== Problem to work on ==
Output the listing below in full, exactly as written.

*** Exercise data ***

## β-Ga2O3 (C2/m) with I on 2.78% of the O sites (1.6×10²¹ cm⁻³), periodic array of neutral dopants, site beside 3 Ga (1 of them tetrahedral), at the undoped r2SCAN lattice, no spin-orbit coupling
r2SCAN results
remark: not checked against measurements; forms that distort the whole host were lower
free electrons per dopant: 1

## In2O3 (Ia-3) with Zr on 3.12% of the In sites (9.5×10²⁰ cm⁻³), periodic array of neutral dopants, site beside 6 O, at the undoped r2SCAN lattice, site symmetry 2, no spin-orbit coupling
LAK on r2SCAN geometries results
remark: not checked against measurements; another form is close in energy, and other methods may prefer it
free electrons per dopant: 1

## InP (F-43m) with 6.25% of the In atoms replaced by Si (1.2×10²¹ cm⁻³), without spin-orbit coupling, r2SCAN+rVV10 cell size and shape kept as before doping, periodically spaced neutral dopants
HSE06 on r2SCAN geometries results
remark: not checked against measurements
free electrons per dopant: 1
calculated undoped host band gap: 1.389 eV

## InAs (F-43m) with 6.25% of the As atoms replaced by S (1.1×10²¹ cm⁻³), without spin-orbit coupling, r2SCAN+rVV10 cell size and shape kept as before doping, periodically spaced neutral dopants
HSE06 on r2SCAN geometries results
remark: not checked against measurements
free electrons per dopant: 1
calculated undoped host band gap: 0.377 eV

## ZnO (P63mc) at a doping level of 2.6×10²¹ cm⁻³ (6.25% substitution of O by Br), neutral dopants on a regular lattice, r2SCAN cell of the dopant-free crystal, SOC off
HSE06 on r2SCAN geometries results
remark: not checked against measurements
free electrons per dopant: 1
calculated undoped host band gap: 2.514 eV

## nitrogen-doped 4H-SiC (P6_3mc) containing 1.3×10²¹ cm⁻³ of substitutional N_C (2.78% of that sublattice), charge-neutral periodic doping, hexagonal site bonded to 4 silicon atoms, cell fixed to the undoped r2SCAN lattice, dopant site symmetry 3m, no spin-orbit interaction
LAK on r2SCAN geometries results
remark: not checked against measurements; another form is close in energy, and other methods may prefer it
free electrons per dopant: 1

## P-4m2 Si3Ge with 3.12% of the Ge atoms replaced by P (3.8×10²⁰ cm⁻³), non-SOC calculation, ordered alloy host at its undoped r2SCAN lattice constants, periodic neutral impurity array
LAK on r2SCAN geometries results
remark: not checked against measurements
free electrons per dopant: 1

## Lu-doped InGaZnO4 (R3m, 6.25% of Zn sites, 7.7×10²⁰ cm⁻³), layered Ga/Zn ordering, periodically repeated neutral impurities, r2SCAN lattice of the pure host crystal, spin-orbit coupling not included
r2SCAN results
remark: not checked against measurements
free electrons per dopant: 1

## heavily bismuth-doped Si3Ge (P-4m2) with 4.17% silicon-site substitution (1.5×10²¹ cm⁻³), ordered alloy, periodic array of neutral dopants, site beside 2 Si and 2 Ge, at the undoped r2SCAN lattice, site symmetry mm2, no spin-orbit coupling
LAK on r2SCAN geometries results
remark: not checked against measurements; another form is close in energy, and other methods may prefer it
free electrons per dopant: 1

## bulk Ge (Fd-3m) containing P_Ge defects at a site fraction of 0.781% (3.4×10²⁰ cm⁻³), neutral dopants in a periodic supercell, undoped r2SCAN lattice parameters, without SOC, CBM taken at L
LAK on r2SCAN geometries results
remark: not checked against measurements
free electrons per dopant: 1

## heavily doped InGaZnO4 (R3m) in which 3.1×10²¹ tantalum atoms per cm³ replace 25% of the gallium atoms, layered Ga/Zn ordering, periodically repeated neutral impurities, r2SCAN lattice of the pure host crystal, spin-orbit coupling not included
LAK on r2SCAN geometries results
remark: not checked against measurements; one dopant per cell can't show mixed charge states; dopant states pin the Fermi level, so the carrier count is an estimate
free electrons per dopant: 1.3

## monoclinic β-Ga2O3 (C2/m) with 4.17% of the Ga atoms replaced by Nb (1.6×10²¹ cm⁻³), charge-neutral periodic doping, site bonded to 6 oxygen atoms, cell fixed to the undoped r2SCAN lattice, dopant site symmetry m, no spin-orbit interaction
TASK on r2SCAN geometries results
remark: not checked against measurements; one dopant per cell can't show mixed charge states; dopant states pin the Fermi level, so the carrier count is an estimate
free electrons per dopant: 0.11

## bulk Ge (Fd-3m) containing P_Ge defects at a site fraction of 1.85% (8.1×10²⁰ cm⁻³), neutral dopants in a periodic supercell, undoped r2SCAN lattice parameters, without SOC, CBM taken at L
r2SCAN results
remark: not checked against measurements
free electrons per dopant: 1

*** End of Exercise data ***

== Result below ==
## β-Ga2O3 (C2/m) with I on 2.78% of the O sites (1.6×10²¹ cm⁻³), periodic array of neutral dopants, site beside 3 Ga (1 of them tetrahedral), at the undoped r2SCAN lattice, no spin-orbit coupling
r2SCAN results
remark: not checked against measurements; forms that distort the whole host were lower
free electrons per dopant: 1

## In2O3 (Ia-3) with Zr on 3.12% of the In sites (9.5×10²⁰ cm⁻³), periodic array of neutral dopants, site beside 6 O, at the undoped r2SCAN lattice, site symmetry 2, no spin-orbit coupling
LAK on r2SCAN geometries results
remark: not checked against measurements; another form is close in energy, and other methods may prefer it
free electrons per dopant: 1

## InP (F-43m) with 6.25% of the In atoms replaced by Si (1.2×10²¹ cm⁻³), without spin-orbit coupling, r2SCAN+rVV10 cell size and shape kept as before doping, periodically spaced neutral dopants
HSE06 on r2SCAN geometries results
remark: not checked against measurements
free electrons per dopant: 1
calculated undoped host band gap: 1.389 eV

## InAs (F-43m) with 6.25% of the As atoms replaced by S (1.1×10²¹ cm⁻³), without spin-orbit coupling, r2SCAN+rVV10 cell size and shape kept as before doping, periodically spaced neutral dopants
HSE06 on r2SCAN geometries results
remark: not checked against measurements
free electrons per dopant: 1
calculated undoped host band gap: 0.377 eV

## ZnO (P63mc) at a doping level of 2.6×10²¹ cm⁻³ (6.25% substitution of O by Br), neutral dopants on a regular lattice, r2SCAN cell of the dopant-free crystal, SOC off
HSE06 on r2SCAN geometries results
remark: not checked against measurements
free electrons per dopant: 1
calculated undoped host band gap: 2.514 eV

## nitrogen-doped 4H-SiC (P6_3mc) containing 1.3×10²¹ cm⁻³ of substitutional N_C (2.78% of that sublattice), charge-neutral periodic doping, hexagonal site bonded to 4 silicon atoms, cell fixed to the undoped r2SCAN lattice, dopant site symmetry 3m, no spin-orbit interaction
LAK on r2SCAN geometries results
remark: not checked against measurements; another form is close in energy, and other methods may prefer it
free electrons per dopant: 1

## P-4m2 Si3Ge with 3.12% of the Ge atoms replaced by P (3.8×10²⁰ cm⁻³), non-SOC calculation, ordered alloy host at its undoped r2SCAN lattice constants, periodic neutral impurity array
LAK on r2SCAN geometries results
remark: not checked against measurements
free electrons per dopant: 1

## Lu-doped InGaZnO4 (R3m, 6.25% of Zn sites, 7.7×10²⁰ cm⁻³), layered Ga/Zn ordering, periodically repeated neutral impurities, r2SCAN lattice of the pure host crystal, spin-orbit coupling not included
r2SCAN results
remark: not checked against measurements
free electrons per dopant: 1

## heavily bismuth-doped Si3Ge (P-4m2) with 4.17% silicon-site substitution (1.5×10²¹ cm⁻³), ordered alloy, periodic array of neutral dopants, site beside 2 Si and 2 Ge, at the undoped r2SCAN lattice, site symmetry mm2, no spin-orbit coupling
LAK on r2SCAN geometries results
remark: not checked against measurements; another form is close in energy, and other methods may prefer it
free electrons per dopant: 1

## bulk Ge (Fd-3m) containing P_Ge defects at a site fraction of 0.781% (3.4×10²⁰ cm⁻³), neutral dopants in a periodic supercell, undoped r2SCAN lattice parameters, without SOC, CBM taken at L
LAK on r2SCAN geometries results
remark: not checked against measurements
free electrons per dopant: 1

## heavily doped InGaZnO4 (R3m) in which 3.1×10²¹ tantalum atoms per cm³ replace 25% of the gallium atoms, layered Ga/Zn ordering, periodically repeated neutral impurities, r2SCAN lattice of the pure host crystal, spin-orbit coupling not included
LAK on r2SCAN geometries results
remark: not checked against measurements; one dopant per cell can't show mixed charge states; dopant states pin the Fermi level, so the carrier count is an estimate
free electrons per dopant: 1.3

## monoclinic β-Ga2O3 (C2/m) with 4.17% of the Ga atoms replaced by Nb (1.6×10²¹ cm⁻³), charge-neutral periodic doping, site bonded to 6 oxygen atoms, cell fixed to the undoped r2SCAN lattice, dopant site symmetry m, no spin-orbit interaction
TASK on r2SCAN geometries results
remark: not checked against measurements; one dopant per cell can't show mixed charge states; dopant states pin the Fermi level, so the carrier count is an estimate
free electrons per dopant: 0.11

## bulk Ge (Fd-3m) containing P_Ge defects at a site fraction of 1.85% (8.1×10²⁰ cm⁻³), neutral dopants in a periodic supercell, undoped r2SCAN lattice parameters, without SOC, CBM taken at L
r2SCAN results
remark: not checked against measurements
free electrons per dopant: 1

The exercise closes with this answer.